From the data below, retype exactly the lines starting with the one that contains "bulk elastic modulus: 65 GPa" and ending with the one that contains "glass | 4.50 |", both included.

# Dataset entries:
****************************************
SevenNet-0 (machine-learned potential) gives hexagonal InAlSn4As2 in P-6m2 a volume per atom of 26.6 Å^3/atom.
MACE-MPA-0 (machine-learned potential) gives monoclinic Au7Zn in P2/m a volume per atom of 17.7 Å^3/atom.
revTPSS gives Ba2BiTaO6 in R-3 (+2% biaxial strain in the (0001) plane) a volume per atom of 16.3 Å^3/atom.
SCAN predicts that tetragonal In2GaAlP4 in P-4m2 has a volume per atom of 22.7 Å^3/atom.
PBE+U predicts that orthorhombic CsInVF5 in Imma has a volume per atom of 20.9 Å^3/atom.
MACE-MPA-0+D3(BJ) (machine-learned potential) predicts that trigonal ordered GaSe0.5S0.5 in P3m1 has a volume per atom of 23.4 Å^3/atom.
rigid-ion Morse (force field) predicts that Mg3ZnO4 in P-3m1 (P-3m1 order with 50% unlike pairs) has a volume per atom of 11.2 Å^3/atom.
CHGNet 0.3.0 (machine-learned potential) gives hexagonal Fe7Ge4 in P-6m2 a volume per atom of 12.9 Å^3/atom.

DFT results

We ran PET-MAD (a learned potential) on P hopping along Si²⁺-S(for O)-Si⁴⁺ at a Si(001)/SiO2 interface, model B (across 29: Si-O-Si 160°) with charge +1 and found that its ΔE of the hop is -0.608 eV and its activation barrier E_a for the diffusion jump is 0.195 eV.
When S migration along Si²⁺-O-Si⁴⁺ at the Si(001)/SiO2 interface (model A, across site 6, Si-O-Si angle 136°) is calculated with PET-MAD (a learned potential), the ΔE of the hop is 0.272 eV and the activation barrier E_a for the diffusion jump is 1.98 eV.
We ran PET-MAD (a learned potential) on Be migration in the +1 charge state along the Si⁰–Si²⁺–O path at the Si(001)/SiO2 interface under +8.0% strain (model A, entry 20, Si–Si distance 2.36 Å, Si–O–Si angle 139°) and found that its ΔE of the hop is -1.28 eV and its activation barrier E_a for the diffusion jump is 1.51 eV.
When P hopping along Si⁰-Si³⁺-NH(for O) at a Si(110)/SiO2 interface, model A (entry 43: Si-Si 2.37 Å, Si-O-Si 145°) at +1.5% strain with charge +1 is calculated with r2SCAN (CP2K, relaxed, test path: True), the ΔE of the hop is 1.54 eV and the activation barrier E_a for the diffusion jump is 1.66 eV.
When K migration along the Si⁰–Si²⁺–O path at the Si(001)/SiO2 interface (model A, entry 12, Si–Si distance 2.33 Å, Si–O–Si angle 138°) is calculated with PET-MAD (a learned potential), the ΔE of the hop is -2.42 eV and the activation barrier E_a for the diffusion jump is 0.0433 eV.
We ran HSE on sulfur diffusing across Si³⁺–O–Pt bridge 12 (Pt on a Si⁴⁺ site, ∠Si–O–Si = 136°) in model C of the Si(110)/SiO2 interface strained by -0.1% and found that its ΔE of the hop is -2.77 eV and its activation barrier E_a for the diffusion jump is 0.558 eV.
We ran HSE06 (CP2K, on a learned potential's structure) on O hopping along Si⁰-Si²⁺-O at a Si(001)/SiO2 interface, model A (entry 12: Si-Si 2.33 Å, Si-O-Si 138°) and found that its ΔE of the hop is 4.81 eV and its activation barrier E_a for the diffusion jump is 5.11 eV.
We ran PET-MAD (a learned potential) on Si migration along the Si⁰-Si²⁺-O path at the Si(110)/SiO2 interface under +3.0% strain (model D, entry 25, Si-Si bond length 2.35 Å, Si-O-Si bond angle 134°) and found that its ΔE of the hop is -0.581 eV and its activation barrier E_a for the diffusion jump is 0.317 eV.
When O hopping along Si⁰-Si³⁺-BH(for O) at a Si(111)/SiO2 interface, model E (entry 50: Si-Si 2.34 Å, Si-O-Si 136°) at -1.5% strain with charge +1 is calculated with r2SCAN (VASP, relaxed, test path: True), the ΔE of the hop is -0.808 eV and the activation barrier E_a for the diffusion jump is 1.95 eV.
When selenium diffusion via the Si⁰–Si²⁺–O pathway at the -1.5% strained SiO2/Si(001) interface (model B, entry 21, d(Si–Si) = 2.35 Å, ∠Si–O–Si = 142°) is calculated with HSE06 (VASP, on a learned potential's structure), the ΔE of the hop is 2.69 eV and the activation barrier E_a for the diffusion jump is 3.59 eV.
When B hop along O-Si(IV)-O (thick rough SiO2/Si(001) interface, model C, around site 34, θ(Si-O-Si) = 150° and 149°, strain ε = -5.0%, charge q = +1) is calculated with PET-MAD (a learned potential), the ΔE of the hop is -1.13 eV and the activation barrier E_a for the diffusion jump is 1.21 eV.
We ran HSE on B migration along Si²⁺-N-Ge (N substituting for O and Ge for Si⁴⁺) at the Si(001)/SiO2 interface under +7.5% strain (model B, across site 26, Si-O-Si angle 153°) and found that its ΔE of the hop is -0.311 eV and its activation barrier E_a for the diffusion jump is 2.21 eV.
We ran PET-MAD (a learned potential) on the Si(0)-Si(+3)-O diffusion step of Ge at the (111)-oriented Si/SiO2 interface (structural model A, entry no. 1, 2.34 Å Si-Si bond, 117° Si-O-Si angle) and found that its ΔE of the hop is 1.96 eV and its activation barrier E_a for the diffusion jump is 1.98 eV.
When Ca diffusing along the O-Si(IV)-O linkage in vitreous SiO2 (model A, around site 1, Si-O-Si bridging angles 119° and 138°) is calculated with HSE, the ΔE of the hop is 0.0994 eV and the activation barrier E_a for the diffusion jump is 0.0994 eV.
We ran r2SCAN (CP2K, on a learned potential's structure) on P hopping along Si⁴⁺-O-Si⁴⁺ in amorphous SiO2, model A (across 5: Si-O-Si 125°) with charge +1 and found that its ΔE of the hop is 0.0769 eV and its activation barrier E_a for the diffusion jump is 2.14 eV.
We ran PET-MAD (a learned potential) on the Si³⁺–Si³⁺–O jump of Pd (entry 1, 2.26 Å Si–Si bond, 123° Si–O–Si angle) at the +0.8%-strained SiO2/Si(001) interface (model B) and found that its ΔE of the hop is 1.85 eV and its activation barrier E_a for the diffusion jump is 2.27 eV.
We ran HSE06 (CP2K, on a learned potential's structure) on C hopping along O-Si⁴⁺-O at a Si(001)/SiO2 interface, model A (around 30: Si-O-Si 161° and 154°) and found that its ΔE of the hop is -0.584 eV and its activation barrier E_a for the diffusion jump is 1.08 eV.
We ran r2SCAN (CP2K, on a learned potential's structure) on the lithium jump along O–Si(IV)–N, with nitrogen replacing oxygen, in model E of the amorphous SiO2 network (site 20, Si–O–Si angles of 120° and 127°) and found that its ΔE of the hop is -0.582 eV and its activation barrier E_a for the diffusion jump is 0.29 eV.
When Ga hop along O–Y–O (Y for Si⁴⁺, Si(110)/SiO2 interface, model C, ε = +5.0%, around site 2, θ(Si–O–Si) = 123°, 140°) is calculated with PET-MAD (a learned potential), the ΔE of the hop is 0.098 eV and the activation barrier E_a for the diffusion jump is 0.146 eV.
When P migration along O-Si⁴⁺-CH2 (CH2 substituting for O) at the Si(111)/SiO2 interface (model A, site 36, Si-O-Si angles 159° and 132°) is calculated with r2SCAN (VASP, on a learned potential's structure), the ΔE of the hop is -0.0835 eV and the activation barrier E_a for the diffusion jump is 3.10 eV.
When N migration along Si²⁺-B-P (B substituting for O and P for Si⁴⁺) at the Si(001)/SiO2 interface under +5.0% strain (model B, across site 32, Si-O-Si angle 168°) is calculated with PET-MAD (a learned potential), the ΔE of the hop is -0.205 eV and the activation barrier E_a for the diffusion jump is 2.38 eV.
We ran HSE on the O jump along Si(0)–Si(II)–SiH2 (one O replaced by SiH2) in model F of a thick interface between Si(001) and SiO2 (case 52, Si–Si distance 2.33 Å, Si–O–Si angle 155°) strained by +1.3% and found that its ΔE of the hop is -0.383 eV and its activation barrier E_a for the diffusion jump is 1.55 eV.
We ran HSE06 (VASP, on relaxed structures) on O hopping along Ge(for Si⁴⁺)-CH2(for O)-Si⁴⁺ in amorphous SiO2, model G (across 21: Si-O-Si 130°) and found that its ΔE of the hop is -0.991 eV and its activation barrier E_a for the diffusion jump is 2.50 eV.
When sodium moving across linkage 15 (Si²⁺-O-Si⁴⁺, bond angle of 142 degrees) at the interface between Si(001) and SiO2 (model A, system charge +1) is calculated with PET-MAD (a learned potential), the ΔE of the hop is 0.896 eV and the activation barrier E_a for the diffusion jump is 1.22 eV.
We ran PET-MAD (a learned potential) on Sb hopping along Si³⁺-O-Si⁴⁺ at a thick Si(001)/SiO2 interface, model C (across 30: Si-O-Si 167°) and found that its ΔE of the hop is -0.943 eV and its activation barrier E_a for the diffusion jump is 0.528 eV.
When the Li jump (charge state +1) along the O-Si⁴⁺-O unit at site 30, with Si-O-Si bond angles of 153° and 157°, in model B of the SiO2/Si(001) interface is calculated with r2SCAN (CP2K, on a learned potential's structure), the ΔE of the hop is -0.142 eV and the activation barrier E_a for the diffusion jump is 0.268 eV.
We ran PET-MAD (a learned potential) on O hopping along Si⁰-Sn(for Si²⁺)-CH2(for O) at a Si(001)/SiO2 interface, model A (entry 10: Si-Si 2.37 Å, Si-O-Si 138°) and found that its ΔE of the hop is 1.11 eV and its activation barrier E_a for the diffusion jump is 2.84 eV.
We ran PET-MAD (a learned potential) on O hopping along NH(for O)-Si⁴⁺-CH2(for O) at a thick Si(001)/SiO2 interface, model D (around 16: Si-O-Si 131° and 139°) and found that its ΔE of the hop is -2.39 eV and its activation barrier E_a for the diffusion jump is 1.51 eV.
When the N atom migrating along the Si⁰–Si³⁺–CH2 linkage (CH2-for-O substitution) at the interface between (110)-oriented silicon and SiO2 (entry 19 of model A, Si–Si distance 2.37 Å, Si–O–Si angle 139°) is calculated with HSE06 (VASP, on a learned potential's structure), the ΔE of the hop is 2.20 eV and the activation barrier E_a for the diffusion jump is 3.80 eV.
We ran PET-MAD (a learned potential) on a rough Si(001)/SiO2 interface at a strain of +0.4% with one B atom hopping along Si(3+)-O-Ga (substitutional Ga at the Si(4+) position, across #28, 163° Si-O-Si angle) and found that its ΔE of the hop is 0.0961 eV and its activation barrier E_a for the diffusion jump is 1.27 eV.
When O hopping along Pb(for Si⁰)-Si²⁺-CH2(for O) at a Si(001)/SiO2 interface, model A (entry 45: Si-Si 2.34 Å, Si-O-Si 144°) is calculated with PET-MAD (a learned potential), the ΔE of the hop is 0.494 eV and the activation barrier E_a for the diffusion jump is 2.42 eV.
When Al hopping along Si⁰-Si²⁺-O at a rough Si(001)/SiO2 interface (entry 8: Si-Si 2.30 Å, Si-O-Si 132°) with charge +2 is calculated with r2SCAN (CP2K, on a learned potential's structure), the ΔE of the hop is -0.420 eV and the activation barrier E_a for the diffusion jump is 1.16 eV.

ordered HgS0.25Se0.25Te0.5 (#166), under an applied pressure of 1.5 GPa by DFT-r2SCAN → lowest optical phonon at the zone centre (negative if imaginary) -79.74 cm⁻¹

DFT results

Li₂CaHf₂N₄ [R3̄m]
functional: r²SCAN
bulk elastic modulus: 161 GPa

ordered WSe₁.₅S₀.₅ [Pnma]
functional: r²SCAN
bulk elastic modulus: 38 GPa

BaPd2Hg2 [I4/mmm]
functional: r²SCAN
bulk elastic modulus: 64 GPa

Y5AgZnBi [Fmmm]
functional: r²SCAN
bulk elastic modulus: 59 GPa

Fe₃Ni₁₈Al₂B₆ [R3̄m]
functional: r²SCAN
bulk elastic modulus: 229 GPa

PbBiMn2AlO8 [C2/m]
functional: r2SCAN+U+rVV10
bulk elastic modulus: 96 GPa

SrY2ZrN4 [Cmmm]
functional: r²SCAN
bulk elastic modulus: 167 GPa

ordered CaSe₀.₅S₀.₅ [R3m]
functional: r2SCAN+rVV10
bulk elastic modulus: 58 GPa

Cu₂NiO₄ [C2/m]
functional: r²SCAN
bulk elastic modulus: 115 GPa

CoNi₂B₃ [Cmcm]
functional: r²SCAN
bulk elastic modulus: 285 GPa

ZnInSnN₃ [Cc]
functional: r2SCAN+rVV10
bulk elastic modulus: 150 GPa

InSbO₂F₄ [P2₁/c]
functional: r2SCAN+rVV10
bulk elastic modulus: 65 GPa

| Compound | Method | Remark | Theoretical E_g including tail states [eV] |
|---|---|---|---|
| amorphous Si44La36Al20 oxide | DFT (r2SCAN) | a learned potential made the glass | 4.50 |
| non-crystalline Si24.2Mg14.8O56.7N4.3 | DFT (r2SCAN) | a learned potential made the glass | 3.62 |
| non-crystalline Al-Si-O (cation ratio Al:Si = 55:45) | hybrid DFT (HSE06) | a learned potential made the glass | 5.44 |
| amorphous Si61Ta39 oxynitride with 34% N | hybrid DFT (HSE06) | a learned potential made the glass | 3.32 |
| non-crystalline Si15.2Al13.7Ta9.1O39.1N23 | hybrid DFT (HSE06) | a learned potential made the glass | 3.68 |
| non-crystalline Si-Ta-O (cation ratio Si:Ta = 71:29) | hybrid DFT (HSE06) | a learned potential made the glass | 5.34 |
| non-crystalline Al-Si-Sc-O (cation ratio Al:Si:Sc = 50:35:15) | hybrid DFT (HSE06) | a learned potential made the glass | 5.64 |
| non-crystalline Mg20.4Si20.4O55.7N3.6 | hybrid DFT (HSE06) | a learned potential made the glass | 4.70 |
| amorphous Si39Al30Y19Ta12 oxynitride with 20% N | hybrid DFT (HSE06) | a learned potential made the glass | 4.32 |
| non-crystalline Si19.2Ta15.7O39.7N25.4 | hybrid DFT (HSE06) | a learned potential made the glass | 3.11 |
| non-crystalline Si29.9Mg6.6O57.8N5.7 | hybrid DFT (HSE06) | a learned potential made the glass | 5.20 |
| non-crystalline Ta-doped SiO2 (21 cation % Ta) | DFT (r2SCAN) | a learned potential made the glass | 4.14 |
****************************************
# Response to this task:
bulk elastic modulus: 65 GPa

| Compound | Method | Remark | Theoretical E_g including tail states [eV] |
|---|---|---|---|
| amorphous Si44La36Al20 oxide | DFT (r2SCAN) | a learned potential made the glass | 4.50 |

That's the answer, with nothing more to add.